Where the listing below reaches the line containing "E_vac − EF: 3.77 eV", start writing out lines exactly, and stop once the line containing "E_vac − EF: 4.88 eV" has been written.

> _Records for the exercise_

....

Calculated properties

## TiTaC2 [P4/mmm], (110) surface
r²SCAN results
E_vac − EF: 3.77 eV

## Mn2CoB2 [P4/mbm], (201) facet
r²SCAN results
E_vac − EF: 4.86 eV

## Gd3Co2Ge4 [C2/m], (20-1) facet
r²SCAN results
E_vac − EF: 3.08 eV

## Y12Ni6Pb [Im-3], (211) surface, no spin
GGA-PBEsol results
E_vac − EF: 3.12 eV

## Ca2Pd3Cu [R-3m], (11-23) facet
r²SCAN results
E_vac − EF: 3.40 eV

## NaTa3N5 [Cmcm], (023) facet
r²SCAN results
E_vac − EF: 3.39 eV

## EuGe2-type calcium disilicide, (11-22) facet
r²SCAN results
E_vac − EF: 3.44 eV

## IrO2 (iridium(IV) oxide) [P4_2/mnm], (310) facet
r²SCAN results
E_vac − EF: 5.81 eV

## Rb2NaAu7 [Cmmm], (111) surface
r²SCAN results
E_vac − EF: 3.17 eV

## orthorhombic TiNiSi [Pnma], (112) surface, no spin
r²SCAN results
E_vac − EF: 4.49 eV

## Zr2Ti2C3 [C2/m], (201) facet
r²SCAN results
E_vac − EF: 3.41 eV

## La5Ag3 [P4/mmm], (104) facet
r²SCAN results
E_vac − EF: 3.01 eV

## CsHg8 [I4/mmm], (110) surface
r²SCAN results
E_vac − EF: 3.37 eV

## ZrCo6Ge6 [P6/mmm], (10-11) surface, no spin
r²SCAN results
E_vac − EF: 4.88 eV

....

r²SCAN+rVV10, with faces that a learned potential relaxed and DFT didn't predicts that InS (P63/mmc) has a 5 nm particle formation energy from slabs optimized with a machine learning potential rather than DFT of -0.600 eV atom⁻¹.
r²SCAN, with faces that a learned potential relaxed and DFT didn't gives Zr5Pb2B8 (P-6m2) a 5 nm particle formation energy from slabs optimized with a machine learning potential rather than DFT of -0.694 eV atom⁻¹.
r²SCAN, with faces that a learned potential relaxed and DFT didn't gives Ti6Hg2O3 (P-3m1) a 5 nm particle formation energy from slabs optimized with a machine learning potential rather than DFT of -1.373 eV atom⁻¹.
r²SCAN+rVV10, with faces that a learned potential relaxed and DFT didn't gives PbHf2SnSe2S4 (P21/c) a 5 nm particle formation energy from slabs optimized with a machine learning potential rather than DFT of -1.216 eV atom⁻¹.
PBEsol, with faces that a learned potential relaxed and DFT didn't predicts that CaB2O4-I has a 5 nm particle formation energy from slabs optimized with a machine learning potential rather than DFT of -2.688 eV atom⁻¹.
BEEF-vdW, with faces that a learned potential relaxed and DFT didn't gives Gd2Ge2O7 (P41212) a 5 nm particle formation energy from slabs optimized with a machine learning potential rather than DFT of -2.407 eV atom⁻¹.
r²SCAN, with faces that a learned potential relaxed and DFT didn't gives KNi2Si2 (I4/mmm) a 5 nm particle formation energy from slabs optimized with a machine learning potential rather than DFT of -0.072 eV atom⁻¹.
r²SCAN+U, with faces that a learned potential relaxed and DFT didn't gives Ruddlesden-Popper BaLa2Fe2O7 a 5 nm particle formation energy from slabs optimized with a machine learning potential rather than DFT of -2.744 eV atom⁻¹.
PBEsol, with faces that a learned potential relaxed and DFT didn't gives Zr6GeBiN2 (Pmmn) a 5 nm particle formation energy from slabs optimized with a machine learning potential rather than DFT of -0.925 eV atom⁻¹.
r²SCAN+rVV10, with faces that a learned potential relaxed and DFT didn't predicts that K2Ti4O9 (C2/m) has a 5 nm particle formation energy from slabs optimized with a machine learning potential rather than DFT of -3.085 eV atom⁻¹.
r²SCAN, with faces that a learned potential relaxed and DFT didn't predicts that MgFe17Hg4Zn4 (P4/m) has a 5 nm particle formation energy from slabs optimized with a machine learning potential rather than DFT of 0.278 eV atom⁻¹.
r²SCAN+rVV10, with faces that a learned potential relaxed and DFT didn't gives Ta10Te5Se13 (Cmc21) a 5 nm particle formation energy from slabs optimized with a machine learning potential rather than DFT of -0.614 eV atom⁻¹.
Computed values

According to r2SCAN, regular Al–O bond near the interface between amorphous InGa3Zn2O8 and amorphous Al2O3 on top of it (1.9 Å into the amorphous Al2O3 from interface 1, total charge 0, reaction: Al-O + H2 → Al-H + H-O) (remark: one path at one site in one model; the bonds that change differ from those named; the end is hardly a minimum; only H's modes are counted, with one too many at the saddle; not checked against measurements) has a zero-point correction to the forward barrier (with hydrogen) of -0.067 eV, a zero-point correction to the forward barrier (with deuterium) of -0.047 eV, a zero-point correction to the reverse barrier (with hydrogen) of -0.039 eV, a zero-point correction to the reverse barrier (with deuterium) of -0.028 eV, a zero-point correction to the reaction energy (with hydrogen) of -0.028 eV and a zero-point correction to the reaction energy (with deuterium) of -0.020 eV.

....

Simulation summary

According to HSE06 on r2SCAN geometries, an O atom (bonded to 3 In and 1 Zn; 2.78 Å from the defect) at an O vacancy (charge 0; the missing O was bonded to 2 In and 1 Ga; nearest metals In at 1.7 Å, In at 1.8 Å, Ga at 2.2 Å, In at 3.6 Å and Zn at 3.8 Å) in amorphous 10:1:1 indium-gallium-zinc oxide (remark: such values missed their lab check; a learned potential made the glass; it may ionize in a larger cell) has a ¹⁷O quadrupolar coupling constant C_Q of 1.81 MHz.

....

> _Response below_
E_vac − EF: 3.77 eV

## Mn2CoB2 [P4/mbm], (201) facet
r²SCAN results
E_vac − EF: 4.86 eV

## Gd3Co2Ge4 [C2/m], (20-1) facet
r²SCAN results
E_vac − EF: 3.08 eV

## Y12Ni6Pb [Im-3], (211) surface, no spin
GGA-PBEsol results
E_vac − EF: 3.12 eV

## Ca2Pd3Cu [R-3m], (11-23) facet
r²SCAN results
E_vac − EF: 3.40 eV

## NaTa3N5 [Cmcm], (023) facet
r²SCAN results
E_vac − EF: 3.39 eV

## EuGe2-type calcium disilicide, (11-22) facet
r²SCAN results
E_vac − EF: 3.44 eV

## IrO2 (iridium(IV) oxide) [P4_2/mnm], (310) facet
r²SCAN results
E_vac − EF: 5.81 eV

## Rb2NaAu7 [Cmmm], (111) surface
r²SCAN results
E_vac − EF: 3.17 eV

## orthorhombic TiNiSi [Pnma], (112) surface, no spin
r²SCAN results
E_vac − EF: 4.49 eV

## Zr2Ti2C3 [C2/m], (201) facet
r²SCAN results
E_vac − EF: 3.41 eV

## La5Ag3 [P4/mmm], (104) facet
r²SCAN results
E_vac − EF: 3.01 eV

## CsHg8 [I4/mmm], (110) surface
r²SCAN results
E_vac − EF: 3.37 eV

## ZrCo6Ge6 [P6/mmm], (10-11) surface, no spin
r²SCAN results
E_vac − EF: 4.88 eV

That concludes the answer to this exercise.